Your objective:
Comb the records below for the string "monoclinic" and copy each line where it turns up.

Dataset excerpts:
───

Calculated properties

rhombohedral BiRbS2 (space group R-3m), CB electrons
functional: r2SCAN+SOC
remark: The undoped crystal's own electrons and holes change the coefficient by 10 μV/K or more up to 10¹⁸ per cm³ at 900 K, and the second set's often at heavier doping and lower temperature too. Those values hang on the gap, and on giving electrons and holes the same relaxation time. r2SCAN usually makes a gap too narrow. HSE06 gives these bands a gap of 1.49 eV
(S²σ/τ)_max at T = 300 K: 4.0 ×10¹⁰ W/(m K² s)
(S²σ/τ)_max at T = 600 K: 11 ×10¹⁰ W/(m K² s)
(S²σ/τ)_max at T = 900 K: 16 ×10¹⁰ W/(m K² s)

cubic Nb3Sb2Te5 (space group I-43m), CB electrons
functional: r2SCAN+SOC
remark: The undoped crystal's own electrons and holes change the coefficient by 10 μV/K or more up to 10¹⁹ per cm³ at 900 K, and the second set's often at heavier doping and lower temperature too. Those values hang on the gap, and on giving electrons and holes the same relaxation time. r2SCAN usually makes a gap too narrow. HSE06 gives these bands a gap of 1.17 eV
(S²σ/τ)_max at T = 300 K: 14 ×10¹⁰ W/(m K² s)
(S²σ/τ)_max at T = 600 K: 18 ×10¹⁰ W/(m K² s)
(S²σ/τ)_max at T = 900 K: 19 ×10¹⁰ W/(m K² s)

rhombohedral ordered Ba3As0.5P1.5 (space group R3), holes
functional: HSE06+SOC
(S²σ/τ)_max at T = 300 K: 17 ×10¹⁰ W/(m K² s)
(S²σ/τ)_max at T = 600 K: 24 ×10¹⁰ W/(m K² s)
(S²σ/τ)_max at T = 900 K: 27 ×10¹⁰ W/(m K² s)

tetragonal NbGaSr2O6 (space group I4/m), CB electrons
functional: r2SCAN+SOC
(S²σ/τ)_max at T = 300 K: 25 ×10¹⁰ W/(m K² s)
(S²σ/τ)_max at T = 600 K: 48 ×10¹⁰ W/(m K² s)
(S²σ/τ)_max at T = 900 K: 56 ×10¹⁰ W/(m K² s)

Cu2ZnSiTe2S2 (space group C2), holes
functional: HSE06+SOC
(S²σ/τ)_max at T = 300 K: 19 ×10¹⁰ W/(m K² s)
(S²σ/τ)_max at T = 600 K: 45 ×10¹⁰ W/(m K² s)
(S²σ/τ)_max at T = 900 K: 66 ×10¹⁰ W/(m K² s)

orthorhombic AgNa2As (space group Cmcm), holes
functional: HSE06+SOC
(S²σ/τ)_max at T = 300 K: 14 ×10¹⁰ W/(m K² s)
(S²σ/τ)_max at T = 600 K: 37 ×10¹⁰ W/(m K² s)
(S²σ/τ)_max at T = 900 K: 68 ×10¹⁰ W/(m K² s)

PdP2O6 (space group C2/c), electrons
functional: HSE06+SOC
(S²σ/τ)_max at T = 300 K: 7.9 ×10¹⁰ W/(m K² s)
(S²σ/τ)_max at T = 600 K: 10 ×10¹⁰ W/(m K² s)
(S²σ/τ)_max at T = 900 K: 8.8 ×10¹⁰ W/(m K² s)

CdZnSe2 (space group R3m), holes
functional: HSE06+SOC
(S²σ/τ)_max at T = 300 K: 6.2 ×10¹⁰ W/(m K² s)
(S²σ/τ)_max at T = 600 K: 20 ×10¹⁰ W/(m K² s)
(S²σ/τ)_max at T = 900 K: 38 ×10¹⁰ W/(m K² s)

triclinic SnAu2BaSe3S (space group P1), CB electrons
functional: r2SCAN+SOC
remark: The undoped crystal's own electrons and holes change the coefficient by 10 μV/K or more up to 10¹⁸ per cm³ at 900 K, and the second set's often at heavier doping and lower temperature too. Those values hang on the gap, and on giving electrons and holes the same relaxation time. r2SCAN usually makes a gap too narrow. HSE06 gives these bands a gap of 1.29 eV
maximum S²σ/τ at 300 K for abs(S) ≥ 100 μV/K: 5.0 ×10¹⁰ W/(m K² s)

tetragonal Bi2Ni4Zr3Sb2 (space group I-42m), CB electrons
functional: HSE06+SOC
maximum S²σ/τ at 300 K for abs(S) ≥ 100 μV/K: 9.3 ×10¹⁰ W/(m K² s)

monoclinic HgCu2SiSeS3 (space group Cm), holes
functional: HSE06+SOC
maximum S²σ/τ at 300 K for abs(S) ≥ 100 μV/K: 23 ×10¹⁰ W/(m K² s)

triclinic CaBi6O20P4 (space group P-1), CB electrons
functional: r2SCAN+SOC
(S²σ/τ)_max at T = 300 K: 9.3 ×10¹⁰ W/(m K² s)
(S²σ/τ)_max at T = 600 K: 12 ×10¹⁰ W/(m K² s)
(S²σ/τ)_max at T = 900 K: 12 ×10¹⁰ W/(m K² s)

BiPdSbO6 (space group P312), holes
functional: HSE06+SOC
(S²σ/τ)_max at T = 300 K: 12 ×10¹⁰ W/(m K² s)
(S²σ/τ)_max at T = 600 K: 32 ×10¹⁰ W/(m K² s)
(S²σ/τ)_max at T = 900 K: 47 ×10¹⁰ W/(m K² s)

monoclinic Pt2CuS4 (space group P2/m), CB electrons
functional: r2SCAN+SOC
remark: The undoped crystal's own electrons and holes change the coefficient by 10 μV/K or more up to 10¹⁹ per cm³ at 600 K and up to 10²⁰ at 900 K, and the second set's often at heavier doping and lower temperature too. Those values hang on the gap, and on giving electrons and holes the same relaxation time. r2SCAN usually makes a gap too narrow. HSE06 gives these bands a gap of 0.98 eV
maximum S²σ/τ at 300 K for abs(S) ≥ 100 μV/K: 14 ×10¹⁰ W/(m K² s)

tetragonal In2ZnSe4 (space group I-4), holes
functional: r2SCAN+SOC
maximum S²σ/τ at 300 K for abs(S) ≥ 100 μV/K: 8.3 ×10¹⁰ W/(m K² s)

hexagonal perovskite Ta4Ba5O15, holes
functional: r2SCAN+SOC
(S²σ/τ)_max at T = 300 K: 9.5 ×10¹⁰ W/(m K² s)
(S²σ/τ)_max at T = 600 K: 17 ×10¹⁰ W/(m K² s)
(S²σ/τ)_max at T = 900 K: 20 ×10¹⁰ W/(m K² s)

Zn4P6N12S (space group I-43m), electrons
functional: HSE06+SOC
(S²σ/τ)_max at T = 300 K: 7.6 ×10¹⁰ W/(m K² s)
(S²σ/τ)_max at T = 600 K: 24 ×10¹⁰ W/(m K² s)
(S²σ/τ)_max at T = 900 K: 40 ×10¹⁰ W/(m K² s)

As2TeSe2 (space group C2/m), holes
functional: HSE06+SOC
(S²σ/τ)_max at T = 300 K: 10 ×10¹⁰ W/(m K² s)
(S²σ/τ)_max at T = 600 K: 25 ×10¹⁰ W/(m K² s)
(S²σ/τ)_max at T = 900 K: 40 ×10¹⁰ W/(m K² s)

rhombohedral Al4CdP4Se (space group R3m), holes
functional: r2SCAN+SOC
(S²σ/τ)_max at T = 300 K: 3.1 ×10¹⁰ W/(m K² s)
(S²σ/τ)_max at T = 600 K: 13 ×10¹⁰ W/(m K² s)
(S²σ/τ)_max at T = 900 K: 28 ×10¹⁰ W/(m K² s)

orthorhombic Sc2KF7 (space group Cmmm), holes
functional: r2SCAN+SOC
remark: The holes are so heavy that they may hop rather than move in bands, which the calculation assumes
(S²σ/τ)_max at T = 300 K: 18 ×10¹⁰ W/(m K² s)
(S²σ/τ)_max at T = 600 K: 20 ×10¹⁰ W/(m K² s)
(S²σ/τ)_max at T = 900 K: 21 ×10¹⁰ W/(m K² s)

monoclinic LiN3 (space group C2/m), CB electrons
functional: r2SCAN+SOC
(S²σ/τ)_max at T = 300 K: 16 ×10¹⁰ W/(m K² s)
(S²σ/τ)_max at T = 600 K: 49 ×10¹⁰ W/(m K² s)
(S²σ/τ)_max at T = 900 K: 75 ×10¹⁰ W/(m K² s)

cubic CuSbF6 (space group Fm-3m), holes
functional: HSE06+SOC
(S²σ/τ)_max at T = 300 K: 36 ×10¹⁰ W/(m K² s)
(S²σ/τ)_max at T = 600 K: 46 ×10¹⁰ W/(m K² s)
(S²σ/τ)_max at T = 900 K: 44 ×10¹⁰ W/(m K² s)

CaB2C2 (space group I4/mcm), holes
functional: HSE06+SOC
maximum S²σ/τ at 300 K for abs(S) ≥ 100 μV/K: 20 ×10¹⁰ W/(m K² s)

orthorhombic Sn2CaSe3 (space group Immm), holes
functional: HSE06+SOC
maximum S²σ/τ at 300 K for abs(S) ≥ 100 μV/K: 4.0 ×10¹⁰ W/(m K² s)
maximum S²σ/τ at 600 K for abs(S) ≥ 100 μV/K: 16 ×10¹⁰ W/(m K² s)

───

Response to the exercise:
monoclinic HgCu2SiSeS3 (space group Cm), holes
monoclinic Pt2CuS4 (space group P2/m), CB electrons
monoclinic LiN3 (space group C2/m), CB electrons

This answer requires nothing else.